• _What you should do_:
Print the line where "effective mass m*" occurs and every line that follows it in the data below, ending with the last line, precisely as written.

• _Given data_:
First-principles data

formula	space group	system	theory	remark	electron effective mass m* [m_e]	observed
strontium bismuth niobium oxide (Sr2BiNbO6)	Pmm2, no. 25	-	DFT (PBE)	-	1.81	-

• _Result of this task_:
formula	space group	system	theory	remark	electron effective mass m* [m_e]	observed
strontium bismuth niobium oxide (Sr2BiNbO6)	Pmm2, no. 25	-	DFT (PBE)	-	1.81	-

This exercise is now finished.